- [Task]:
Beginning with the first line, please return the entries exactly through the line that contains "When the interface of GaAs0.9375Sb0.0625", and leave out all later lines.

%%

# Predictions of a model fitted to DFT for possibly hypothetical materials

When the interface of In0.25Al0.5625Ga0.1875As0.5Sb0.5 with In0.875Al0.125As on In0.375Al0.625As(001) is calculated with ML-HSE06 + SOC, the predicted bandgap of In0.25Al0.5625Ga0.1875As0.5Sb0.5 is 1.29 eV.

We ran ML-HSE06 + SOC on the interface of In0.3125Ga0.6875P with zinc selenide on GaAs(110) and found that its predicted bandgap of In0.3125Ga0.6875P is 1.92 eV.

When the interface of GaAs0.9375Sb0.0625 with Zn0.375Mg0.625S on GaP(001) is calculated with ML-HSE06 + SOC, the predicted bandgap of GaAs0.9375Sb0.0625 is 1.24 eV.

When In0.3125Ga0.6875Sb/Al0.4375Ga0.5625Sb on GaSb(001) is calculated with ML-HSE06 + SOC, the predicted bandgap of In0.3125Ga0.6875Sb is 0.362 eV.

We ran ML-HSE06 + SOC on the interface of Cd0.4375Mg0.5625S0.9375Se0.0625 with CdS0.5Se0.5 on GaSb(110) and found that its predicted bandgap of Cd0.4375Mg0.5625S0.9375Se0.0625 is 2.28 eV.

We ran ML-HSE06 + SOC on Si0.4375Ge0.5625/Si0.25Ge0.75 on Si(001) and found that its predicted bandgap of Si0.4375Ge0.5625 is 0.73 eV.

We ran ML-HSE06 + SOC on In0.625Al0.25Ga0.125As/In0.9375Ga0.0625P on Zn0.375Cd0.625Se(001) and found that its predicted bandgap of In0.625Al0.25Ga0.125As is 0.93 eV.

We ran ML-HSE06 + SOC on the interface of AlAs0.75Sb0.25 with In0.4375Al0.5625As on GaSb(001) and found that its predicted bandgap of AlAs0.75Sb0.25 is 1.08 eV.

We ran ML-HSE06 + SOC on the interface of In0.0625Al0.9375P with Al0.625Ga0.375As0.5Sb0.5 on GaAs0.375P0.625(001) and found that its predicted bandgap of In0.0625Al0.9375P is 2.19 eV.

We ran ML-HSE06 + SOC on the interface of Al0.375Ga0.625N with In0.25Ga0.75N on GaN(0001) and found that its predicted bandgap of Al0.375Ga0.625N is 3.94 eV.

We ran ML-HSE06 + SOC on the interface of In0.3125Al0.25Ga0.4375As with Al0.4375Ga0.5625As on GaAs(001) and found that its predicted bandgap of In0.3125Al0.25Ga0.4375As is 1.29 eV.

We ran ML-HSE06 + SOC on the interface of In0.1875Al0.625Ga0.1875As with In0.0625Al0.9375As on AlAs(001) and found that its predicted bandgap of In0.1875Al0.625Ga0.1875As is 1.86 eV.

We ran ML-HSE06 + SOC on In0.0625Ga0.9375As0.8125Sb0.1875/AlAs0.5Sb0.5 on GaAs0.5625P0.4375(110) and found that its predicted bandgap of In0.0625Ga0.9375As0.8125Sb0.1875 is 0.86 eV.

We ran ML-HSE06 + SOC on Si0.15625Ge0.84375/Si0.90625Ge0.09375 on Si0.75Ge0.25(001) and found that its predicted bandgap of Si0.15625Ge0.84375 is 0.67 eV.

When the interface of Si0.71875Ge0.28125 with Si0.03125Ge0.96875 on Si0.75Ge0.25(001) is calculated with ML-HSE06 + SOC, the predicted bandgap of Si0.71875Ge0.28125 is 1.00 eV.

When the interface of Hg0.25Zn0.75Te with In0.4375Al0.5625As0.25Sb0.75 on ZnTe(001) is calculated with ML-HSE06 + SOC, the predicted bandgap of Hg0.25Zn0.75Te is 1.25 eV.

%%

- [Your response]:
# Predictions of a model fitted to DFT for possibly hypothetical materials

When the interface of In0.25Al0.5625Ga0.1875As0.5Sb0.5 with In0.875Al0.125As on In0.375Al0.625As(001) is calculated with ML-HSE06 + SOC, the predicted bandgap of In0.25Al0.5625Ga0.1875As0.5Sb0.5 is 1.29 eV.

We ran ML-HSE06 + SOC on the interface of In0.3125Ga0.6875P with zinc selenide on GaAs(110) and found that its predicted bandgap of In0.3125Ga0.6875P is 1.92 eV.

When the interface of GaAs0.9375Sb0.0625 with Zn0.375Mg0.625S on GaP(001) is calculated with ML-HSE06 + SOC, the predicted bandgap of GaAs0.9375Sb0.0625 is 1.24 eV.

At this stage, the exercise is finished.